### DESCRIPTION OF THE TASK
Read the entries below and pull out each line with the string "vacancy".
* * *
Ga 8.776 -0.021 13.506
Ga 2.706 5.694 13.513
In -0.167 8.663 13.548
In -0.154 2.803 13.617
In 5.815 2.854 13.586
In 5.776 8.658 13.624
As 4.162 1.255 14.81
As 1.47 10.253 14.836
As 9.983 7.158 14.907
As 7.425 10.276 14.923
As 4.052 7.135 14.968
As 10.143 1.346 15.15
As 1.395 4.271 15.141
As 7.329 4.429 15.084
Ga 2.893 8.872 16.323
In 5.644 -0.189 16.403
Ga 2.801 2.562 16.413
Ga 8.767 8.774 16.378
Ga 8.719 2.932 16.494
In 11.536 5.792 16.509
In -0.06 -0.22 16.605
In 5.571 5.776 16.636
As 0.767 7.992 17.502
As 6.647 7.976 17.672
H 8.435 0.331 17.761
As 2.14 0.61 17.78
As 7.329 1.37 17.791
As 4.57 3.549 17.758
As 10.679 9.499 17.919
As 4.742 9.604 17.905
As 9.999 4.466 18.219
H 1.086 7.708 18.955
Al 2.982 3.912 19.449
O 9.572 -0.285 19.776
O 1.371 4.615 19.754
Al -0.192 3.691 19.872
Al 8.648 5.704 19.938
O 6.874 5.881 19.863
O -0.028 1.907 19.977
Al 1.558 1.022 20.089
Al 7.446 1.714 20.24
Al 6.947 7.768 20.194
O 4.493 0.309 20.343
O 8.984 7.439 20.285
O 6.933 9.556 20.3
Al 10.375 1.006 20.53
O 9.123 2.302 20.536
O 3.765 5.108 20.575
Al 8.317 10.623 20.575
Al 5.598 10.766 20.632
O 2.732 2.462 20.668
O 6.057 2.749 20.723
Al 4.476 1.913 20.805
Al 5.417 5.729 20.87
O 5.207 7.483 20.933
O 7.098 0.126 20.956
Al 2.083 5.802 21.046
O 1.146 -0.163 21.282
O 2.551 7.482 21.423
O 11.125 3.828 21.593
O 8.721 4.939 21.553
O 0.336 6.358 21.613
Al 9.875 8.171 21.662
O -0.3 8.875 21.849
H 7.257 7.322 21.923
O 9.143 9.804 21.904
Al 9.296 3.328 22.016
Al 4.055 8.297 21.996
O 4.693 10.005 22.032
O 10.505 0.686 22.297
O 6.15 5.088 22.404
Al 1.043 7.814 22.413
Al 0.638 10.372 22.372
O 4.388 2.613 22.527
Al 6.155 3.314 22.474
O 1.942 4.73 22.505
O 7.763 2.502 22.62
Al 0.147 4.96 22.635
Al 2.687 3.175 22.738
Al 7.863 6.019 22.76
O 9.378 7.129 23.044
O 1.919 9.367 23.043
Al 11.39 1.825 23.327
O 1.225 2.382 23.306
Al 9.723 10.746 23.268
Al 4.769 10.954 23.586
* * *
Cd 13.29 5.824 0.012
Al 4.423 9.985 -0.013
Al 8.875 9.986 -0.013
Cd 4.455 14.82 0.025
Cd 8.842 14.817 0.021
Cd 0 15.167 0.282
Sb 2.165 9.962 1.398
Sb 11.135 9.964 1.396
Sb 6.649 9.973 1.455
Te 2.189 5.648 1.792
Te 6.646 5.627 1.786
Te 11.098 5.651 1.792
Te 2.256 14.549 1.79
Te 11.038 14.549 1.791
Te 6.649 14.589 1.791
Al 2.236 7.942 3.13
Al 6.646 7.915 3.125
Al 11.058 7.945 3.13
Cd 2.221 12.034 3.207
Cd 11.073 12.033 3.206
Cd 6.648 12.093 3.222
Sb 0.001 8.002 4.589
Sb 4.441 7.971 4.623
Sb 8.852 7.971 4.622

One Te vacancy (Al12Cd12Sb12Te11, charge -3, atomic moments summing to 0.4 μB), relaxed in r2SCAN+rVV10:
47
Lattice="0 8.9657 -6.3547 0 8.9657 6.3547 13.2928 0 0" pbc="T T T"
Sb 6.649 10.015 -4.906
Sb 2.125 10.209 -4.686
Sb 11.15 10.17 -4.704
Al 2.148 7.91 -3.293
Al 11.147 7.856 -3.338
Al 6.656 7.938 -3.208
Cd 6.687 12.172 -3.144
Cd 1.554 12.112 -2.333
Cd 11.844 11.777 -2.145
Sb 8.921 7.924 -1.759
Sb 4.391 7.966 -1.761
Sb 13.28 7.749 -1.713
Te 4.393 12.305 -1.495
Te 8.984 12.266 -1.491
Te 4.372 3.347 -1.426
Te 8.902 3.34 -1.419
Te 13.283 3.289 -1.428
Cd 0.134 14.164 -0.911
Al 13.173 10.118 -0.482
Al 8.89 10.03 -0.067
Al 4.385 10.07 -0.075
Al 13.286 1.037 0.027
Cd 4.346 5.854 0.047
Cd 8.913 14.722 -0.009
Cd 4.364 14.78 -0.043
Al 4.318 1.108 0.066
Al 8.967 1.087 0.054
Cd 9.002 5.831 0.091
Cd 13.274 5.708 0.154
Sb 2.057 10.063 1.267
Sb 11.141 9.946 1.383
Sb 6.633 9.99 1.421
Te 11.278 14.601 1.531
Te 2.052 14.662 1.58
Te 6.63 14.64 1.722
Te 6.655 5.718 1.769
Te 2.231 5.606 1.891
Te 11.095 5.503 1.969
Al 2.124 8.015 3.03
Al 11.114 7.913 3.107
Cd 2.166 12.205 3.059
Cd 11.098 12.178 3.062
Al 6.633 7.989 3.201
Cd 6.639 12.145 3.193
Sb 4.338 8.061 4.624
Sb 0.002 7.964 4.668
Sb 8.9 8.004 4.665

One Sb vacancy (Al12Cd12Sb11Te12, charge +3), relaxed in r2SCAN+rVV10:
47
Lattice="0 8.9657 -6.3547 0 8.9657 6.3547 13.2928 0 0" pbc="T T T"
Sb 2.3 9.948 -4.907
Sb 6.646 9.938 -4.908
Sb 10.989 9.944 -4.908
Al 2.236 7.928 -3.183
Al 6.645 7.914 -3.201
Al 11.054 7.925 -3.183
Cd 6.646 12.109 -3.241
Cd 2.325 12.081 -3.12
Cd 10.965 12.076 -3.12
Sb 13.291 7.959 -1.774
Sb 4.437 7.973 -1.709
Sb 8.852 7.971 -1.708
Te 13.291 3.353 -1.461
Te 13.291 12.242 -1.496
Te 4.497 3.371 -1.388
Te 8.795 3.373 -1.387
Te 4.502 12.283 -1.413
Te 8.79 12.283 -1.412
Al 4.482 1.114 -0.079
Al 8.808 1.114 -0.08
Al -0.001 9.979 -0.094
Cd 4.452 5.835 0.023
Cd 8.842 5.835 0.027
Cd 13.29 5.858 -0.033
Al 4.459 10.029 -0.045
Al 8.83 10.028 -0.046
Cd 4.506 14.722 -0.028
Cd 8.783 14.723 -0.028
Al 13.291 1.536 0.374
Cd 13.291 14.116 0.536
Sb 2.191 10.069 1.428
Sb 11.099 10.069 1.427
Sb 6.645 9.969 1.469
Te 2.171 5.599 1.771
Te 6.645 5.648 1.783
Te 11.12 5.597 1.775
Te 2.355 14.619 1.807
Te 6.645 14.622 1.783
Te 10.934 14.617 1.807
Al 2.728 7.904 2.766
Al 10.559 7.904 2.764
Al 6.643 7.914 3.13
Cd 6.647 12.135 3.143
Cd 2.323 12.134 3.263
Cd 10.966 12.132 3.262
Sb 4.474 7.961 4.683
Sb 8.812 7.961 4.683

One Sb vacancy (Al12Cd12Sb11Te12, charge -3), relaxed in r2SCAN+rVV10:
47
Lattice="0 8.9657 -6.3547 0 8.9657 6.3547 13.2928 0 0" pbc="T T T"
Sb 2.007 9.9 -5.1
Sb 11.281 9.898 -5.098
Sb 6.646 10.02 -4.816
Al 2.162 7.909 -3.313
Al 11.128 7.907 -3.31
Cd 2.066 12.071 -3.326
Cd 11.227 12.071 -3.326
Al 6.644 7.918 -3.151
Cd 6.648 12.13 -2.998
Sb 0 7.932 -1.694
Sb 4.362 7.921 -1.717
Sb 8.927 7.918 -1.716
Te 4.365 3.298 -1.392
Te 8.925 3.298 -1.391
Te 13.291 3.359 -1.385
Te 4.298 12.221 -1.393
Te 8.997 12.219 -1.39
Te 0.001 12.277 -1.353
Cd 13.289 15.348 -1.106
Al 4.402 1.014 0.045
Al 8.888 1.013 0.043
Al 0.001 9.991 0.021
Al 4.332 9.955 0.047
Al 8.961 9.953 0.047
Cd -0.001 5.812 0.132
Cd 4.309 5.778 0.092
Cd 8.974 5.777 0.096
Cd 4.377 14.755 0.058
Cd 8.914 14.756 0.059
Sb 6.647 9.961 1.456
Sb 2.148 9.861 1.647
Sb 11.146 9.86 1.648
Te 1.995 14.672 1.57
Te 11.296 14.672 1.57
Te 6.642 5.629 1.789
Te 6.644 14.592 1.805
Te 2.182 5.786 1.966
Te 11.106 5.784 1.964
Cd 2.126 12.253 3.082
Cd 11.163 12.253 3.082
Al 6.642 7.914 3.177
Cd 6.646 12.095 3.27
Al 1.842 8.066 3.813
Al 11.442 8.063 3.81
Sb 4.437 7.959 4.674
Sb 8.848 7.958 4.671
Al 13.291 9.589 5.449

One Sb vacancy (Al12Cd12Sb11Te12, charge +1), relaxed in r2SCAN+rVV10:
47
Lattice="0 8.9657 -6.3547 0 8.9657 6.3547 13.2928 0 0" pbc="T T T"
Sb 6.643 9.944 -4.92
* * *
### RESPONSE BOX
One Te vacancy (Al12Cd12Sb12Te11, charge -3, atomic moments summing to 0.4 μB), relaxed in r2SCAN+rVV10:
One Sb vacancy (Al12Cd12Sb11Te12, charge +3), relaxed in r2SCAN+rVV10:
One Sb vacancy (Al12Cd12Sb11Te12, charge -3), relaxed in r2SCAN+rVV10:
One Sb vacancy (Al12Cd12Sb11Te12, charge +1), relaxed in r2SCAN+rVV10:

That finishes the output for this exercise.